About this task:
Starting at the line that has "V2Ga5/H-terminated diamond(111) /" and stopping after the line that has "NbS/Si(110), with interfacial", reproduce the listing below exactly; omit everything else.

Dataset extract:

{"compound": "Pu4B4Br5", "space_group": "C2/m", "method": "ML-r²SCAN+rVV10", "elastic stiffness constant C44 [GPa]": 17.2}
{"compound": "Hf3Zn2O", "space_group": "P4132", "method": "ML-DFT-r2SCAN", "elastic stiffness constant C44 [GPa]": 90.4}
{"compound": "Ba2SrMo2O9", "space_group": "P-3m1", "method": "ML-r²SCAN+rVV10", "elastic stiffness constant C44 [GPa]": 24.1}
{"compound": "Ba4GaAg2", "space_group": "C2/m", "method": "ML-DFT-r2SCAN", "elastic stiffness constant C44 [GPa]": 10.8}
{"compound": "Re2NbAu2", "space_group": "Amm2", "method": "ML-DFT-r2SCAN", "elastic stiffness constant C44 [GPa]": 68.9}
{"compound": "CuSn3Pt2Au3", "space_group": "R3m", "method": "ML-DFT-r2SCAN", "elastic stiffness constant C44 [GPa]": 20.3}
{"compound": "MnTlCdSiSn", "space_group": "P4/nmm", "method": "ML-DFT-r2SCAN", "elastic stiffness constant C44 [GPa]": 17.9}
{"compound": "Mg10Zn3Ga3", "space_group": "P-62m", "method": "ML-DFT-r2SCAN", "elastic stiffness constant C44 [GPa]": 27.5}
{"compound": "LaNbSi", "space_group": "P4/nmm", "method": "ML-DFT-r2SCAN", "elastic stiffness constant C44 [GPa]": 36.4}
{"compound": "Yb3Zn2B4", "space_group": "P-6", "method": "ML-DFT-r2SCAN", "elastic stiffness constant C44 [GPa]": 61.1}
{"compound": "BaCaIn2Cu2Ni2Sn2", "space_group": "P4/mmm", "method": "ML-DFT-r2SCAN", "elastic stiffness constant C44 [GPa]": 26.9}
{"compound": "Mg5ZnRu", "space_group": "P4/mmm", "method": "ML-DFT-r2SCAN", "elastic stiffness constant C44 [GPa]": 39.7}
{"compound": "Mg2In3RhSe8", "space_group": "R-3m", "method": "ML-DFT-r2SCAN", "elastic stiffness constant C44 [GPa]": 20.4}
{"compound": "VMn2CuP2", "space_group": "Pmc21", "method": "ML-DFT-r2SCAN", "elastic stiffness constant C44 [GPa]": 77.7}
{"compound": "SrY21Sc3In5", "space_group": "R3", "method": "ML-DFT-r2SCAN", "elastic stiffness constant C44 [GPa]": 28.8}
{"compound": "Ti3NbNi2Sn", "space_group": "Cm", "method": "ML-DFT-r2SCAN", "elastic stiffness constant C44 [GPa]": 64.3}
{"compound": "YbFe3Bi2", "space_group": "I41/amd", "method": "ML-r²SCAN+rVV10", "elastic stiffness constant C44 [GPa]": 21.8}
{"compound": "Mg3Pt2Zn", "space_group": "P4/mmm", "method": "ML-DFT-r2SCAN", "elastic stiffness constant C44 [GPa]": 72.5}
{"compound": "Sr2Au5Ga2", "space_group": "C2/m", "method": "ML-DFT-r2SCAN", "elastic stiffness constant C44 [GPa]": 26.5}
{"compound": "Sc3Cu2Au4", "space_group": "P-6", "method": "ML-DFT-r2SCAN", "elastic stiffness constant C44 [GPa]": 42.9}
{"compound": "In15Rh", "space_group": "Pm-3m", "method": "ML-DFT-r2SCAN", "elastic stiffness constant C44 [GPa]": 9.3}
{"compound": "Y4SnS8", "space_group": "R3m", "method": "ML-DFT-r2SCAN", "elastic stiffness constant C44 [GPa]": 22.6}
{"compound": "Nb6Sn10Ru9", "space_group": "I4/mmm", "method": "ML-DFT-r2SCAN", "elastic stiffness constant C44 [GPa]": 64.8}
{"compound": "CaGeWO6", "space_group": "R3", "method": "ML-DFT-r2SCAN", "elastic stiffness constant C44 [GPa]": 42.6}
{"compound": "Ba2MgN18", "space_group": "P4/mmm", "method": "ML-DFT-r2SCAN", "elastic stiffness constant C44 [GPa]": 12.6}
{"compound": "Sr4Ca3Ag2GeF16", "space_group": "P4/nmm", "method": "ML-DFT-r2SCAN", "elastic stiffness constant C44 [GPa]": 24.9}
{"compound": "HfZrAl2", "space_group": "Amm2", "method": "ML-DFT-r2SCAN", "elastic stiffness constant C44 [GPa]": 77.5}
{"compound": "CaAgAuSi2", "space_group": "Imm2", "method": "ML-DFT-r2SCAN", "elastic stiffness constant C44 [GPa]": 46.1}
{"compound": "LiMg4Sc(PO4)4", "space_group": "P-1", "method": "ML-DFT-r2SCAN", "elastic stiffness constant C44 [GPa]": 61.3}
{"compound": "Ni7Pt3", "space_group": "C2/m", "method": "ML-DFT-r2SCAN", "elastic stiffness constant C44 [GPa]": 122.1}
{"compound": "La3Mo4O16F", "space_group": "P-1", "method": "ML-DFT-r2SCAN", "elastic stiffness constant C44 [GPa]": 27.1}
{"compound": "AcZrSi3", "space_group": "P63/mmc", "method": "ML-DFT-r2SCAN", "elastic stiffness constant C44 [GPa]": 72.5}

# Machine-learning estimates for known or invented materials

[an ML model of the study of a defect (r2SCAN+rVV10, against HSE06's band edges, with one trapped carrier's self-interaction removed)] K5In4I9 (space group I4/mmm), interstitial Li (remark: further charges may be stable): defect formation energy E_f (E_F at midgap, most favorable chemical potentials) = 0.81 eV
[ML-r2SCAN+rVV10 with HSE06 band edges] GeSe2 (space group P21/c), P atom occupying a Ge lattice site, under the most favorable growth conditions for the defect (remark: further charges may be stable): ΔH_f (E_F = E_VBM + E_g/2) = 0.61 eV
[ML-r2SCAN with HSE06 band edges] Zn2GeO4 (space group P4122), interstitial Ge, in the growth that favours it most (remark: further charges may be stable): ΔH_f (E_F = E_VBM + E_g/2) = 1.40 eV
[ML-r2SCAN with HSE06 band edges] ZnRh2Se4 (space group Fd-3m), Cl on Se's site, in the growth that favours it most (remark: further charges may be stable): ΔH_f (E_F = E_VBM + E_g/2) = 0.76 eV
[ML-r2SCAN with HSE06 band edges] MgGa2GeN4 (space group I-42m), Si atom occupying a Ga lattice site, under the most favorable growth conditions for the defect (remark: further charges may be stable): ΔH_f (E_F = E_VBM + E_g/2) = 0.04 eV
[ML-r2SCAN with HSE06 band edges] BaSi(PO4)2 (space group C2/m), Bi on Si's site, in the growth that favours it most (remark: further charges may be stable): ΔH_f (E_F = E_VBM + E_g/2) = 1.44 eV
[ML-r2SCAN with HSE06 band edges] In2Ge2O7 (space group Fd-3m), N on O's site, in the growth that favours it most (remark: further charges may be stable): ΔH_f (E_F = E_VBM + E_g/2) = 2.87 eV
[ML-r2SCAN with HSE06 band edges] CaO (space group Fm-3m), Br atom occupying an O lattice site, under the most favorable growth conditions for the defect (remark: further charges may be stable): ΔH_f (E_F = E_VBM + E_g/2) = 0.91 eV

Approximate values from a learned model for known or invented materials (not simulated directly):

crystal	space group	method	electronic DOS g(E_F) [per eV per atom]
Ca3Cr	I4/mmm, tetragonal	ML-r2SCAN	0.74
Al2GaCo3	P4/mmm, tetragonal	ML-r2SCAN	0.250
Al9Ni3Nb	R32, rhombohedral	ML-r2SCAN	0.217
W4Pt3RuGa3Al	P31m, trigonal	ML-r2SCAN	0.327
Al8La3Li3	Immm, orthorhombic	ML-r2SCAN+rVV10	0.288
V4C5	I4/m, tetragonal	ML-r2SCAN	0.392
TbHoTe8W2	I4/mcm, tetragonal	ML-r2SCAN+rVV10	0.316
Th18SnC17	P-31m	ML-r2SCAN	0.353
TiP/Si(110), with interfacial Pd / ML-r2SCAN with HSE06 band edges (remark: this method failed a lab check) / electron barrier height: 0.52 eV
ReSi/ZnS(110) / ML-r2SCAN with HSE06 band edges (remark: this method failed a lab check) / electron barrier height: 1.54 eV
RhTe2/4H-SiC(000-1) / ML-r2SCAN with HSE06 band edges (remark: this method failed a lab check) / electron barrier height: 1.57 eV
Pd2B on Ge(110) / ML-r2SCAN with HSE06 band edges (remark: this method failed a lab check) / electron barrier height: 0.58 eV
Ta2AlC/Ga2AsP(001) / ML-r2SCAN with HSE06 band edges (remark: this method failed a lab check) / electron barrier height: 0.81 eV
Ti3Cu4/CdZnTe2(001) / ML-r2SCAN with HSE06 band edges (remark: this method failed a lab check) / electron barrier height: 0.58 eV
V2Ga5/H-terminated diamond(111) / ML-r2SCAN with HSE06 band edges (remark: this method failed a lab check) / electron barrier height: 4.82 eV
NiSi/F-terminated diamond(001) / ML-r2SCAN with HSE06 band edges (remark: this method failed a lab check) / electron barrier height: 1.58 eV
ZrRu2/SiGe(110) / ML-r2SCAN with HSE06 band edges (remark: this method failed a lab check) / electron barrier height: 0.58 eV
LaRu2/InP(001) / ML-r2SCAN with HSE06 band edges (remark: this method failed a lab check) / electron barrier height: 0.03 eV
Mo5Si3 on AlN(0001) / ML-r2SCAN with HSE06 band edges (remark: this method failed a lab check) / electron barrier height: 2.44 eV
YAu/AlSb(001) / ML-r2SCAN with HSE06 band edges (remark: this method failed a lab check) / electron barrier height: 0.61 eV
RhO2/Si(001), with interfacial Sb / ML-r2SCAN with HSE06 band edges (remark: this method failed a lab check) / electron barrier height: 0.54 eV
VNi2/AlN(0001) / ML-r2SCAN with HSE06 band edges (remark: this method failed a lab check) / electron barrier height: 2.93 eV
NbS/Si(110), with interfacial Ca / ML-r2SCAN with HSE06 band edges (remark: this method failed a lab check) / electron barrier height: 0.26 eV
Ti2N/AlGaSb2(001) / ML-r2SCAN with HSE06 band edges (remark: this method failed a lab check) / electron barrier height: 0.53 eV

Response area:
V2Ga5/H-terminated diamond(111) / ML-r2SCAN with HSE06 band edges (remark: this method failed a lab check) / electron barrier height: 4.82 eV
NiSi/F-terminated diamond(001) / ML-r2SCAN with HSE06 band edges (remark: this method failed a lab check) / electron barrier height: 1.58 eV
ZrRu2/SiGe(110) / ML-r2SCAN with HSE06 band edges (remark: this method failed a lab check) / electron barrier height: 0.58 eV
LaRu2/InP(001) / ML-r2SCAN with HSE06 band edges (remark: this method failed a lab check) / electron barrier height: 0.03 eV
Mo5Si3 on AlN(0001) / ML-r2SCAN with HSE06 band edges (remark: this method failed a lab check) / electron barrier height: 2.44 eV
YAu/AlSb(001) / ML-r2SCAN with HSE06 band edges (remark: this method failed a lab check) / electron barrier height: 0.61 eV
RhO2/Si(001), with interfacial Sb / ML-r2SCAN with HSE06 band edges (remark: this method failed a lab check) / electron barrier height: 0.54 eV
VNi2/AlN(0001) / ML-r2SCAN with HSE06 band edges (remark: this method failed a lab check) / electron barrier height: 2.93 eV
NbS/Si(110), with interfacial Ca / ML-r2SCAN with HSE06 band edges (remark: this method failed a lab check) / electron barrier height: 0.26 eV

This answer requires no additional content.